→ **INSTRUCTIONS TO FOLLOW**:
Copy each line below containing "binding".

[Collected data entries]
========================================================================
Simulation summary

[r2SCAN] BiK₂F₈ (C2/m, #12): mean Bader atomic volume of potassium = 19.6 Å3, mean Bader atomic volume of bismuth = 11.7 Å3, mean Bader atomic volume of fluorine = 16.9 Å3
[r2SCAN+U] KMoF6 (Immm): mean Bader atomic volume of potassium = 20.4 Å3, mean Bader atomic volume of molybdenum = 8.9 Å3, mean Bader atomic volume of fluorine = 16.9 Å3
[r2SCAN] ordered W₀.₅Mo₀.₅ (Fd3̄m, #227): mean Bader atomic volume of tungsten = 16.6 Å3, mean Bader atomic volume of molybdenum = 14.9 Å3
[r2SCAN] AlNbNi₂ (Fm3̄m, #225): mean Bader atomic volume of nickel = 15.7 Å3, mean Bader atomic volume of niobium = 13.4 Å3, mean Bader atomic volume of aluminum = 7.8 Å3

Calculated properties

Q: What does HSE06 ΔSCF on r²SCAN+rVV10 geometries give for a Cl atom (in Cl3Hf; bonded to Hf, and to Al of the surface) of the adsorbed product of the step O-H* + HfCl4 → O-HfCl3* + HCl on Al₂O₃ (amorphous, 7.2 surface OH per nm²) (coverage 0.90 per nm²) (remark: its lab check passed, but had no case like this; one small patch, and a learned potential made the glass; the surface is metastable, as it has a lower form; the product may have lower forms)?
A: The core-level Cl 2p3/2 binding energy (from the vacuum level of the adsorbate-free surface, calibrated to one measured line) is 203.62 eV.

Q: What does r²SCAN ΔSCF on r²SCAN+rVV10 geometries give for a Cl atom (bonded to Ga of the surface) of reacted SiH2Cl2 (split into ClH2Si (on O and Zn) and Cl (on Ga)) on clean amorphous InGaZnO₄ surface (coverage 0.86 per nm²) (remark: its lab check passed, but had no case like this; one small patch, and a learned potential made the glass; other products may be lower)?
A: The core-level Cl 2p3/2 binding energy (from the vacuum level of the adsorbate-free surface, calibrated to one measured line) is 204.73 eV.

At the r²SCAN+rVV10 level, hydroxylated m-HfO2(001) (7.6 bridging OH/nm²) after adsorption of 5.7 HCl/nm² (surface area of 1.05 nm² per cell) (remark: a rebuilt layer, which a real surface needn't reach; from a provisional projection) shows a ⟨ICOHP⟩ of intact O–Hf back bonds, before modification, surface O sites taking up 1 added H of -6.24 eV and a mean ICOHP of the intact O–Hf back bonds after modification, for surface O bonded to 1 added H of -4.63 eV.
========================================================================
→ **RESPONSE TO THIS TASK**:
A: The core-level Cl 2p3/2 binding energy (from the vacuum level of the adsorbate-free surface, calibrated to one measured line) is 203.62 eV.
A: The core-level Cl 2p3/2 binding energy (from the vacuum level of the adsorbate-free surface, calibrated to one measured line) is 204.73 eV.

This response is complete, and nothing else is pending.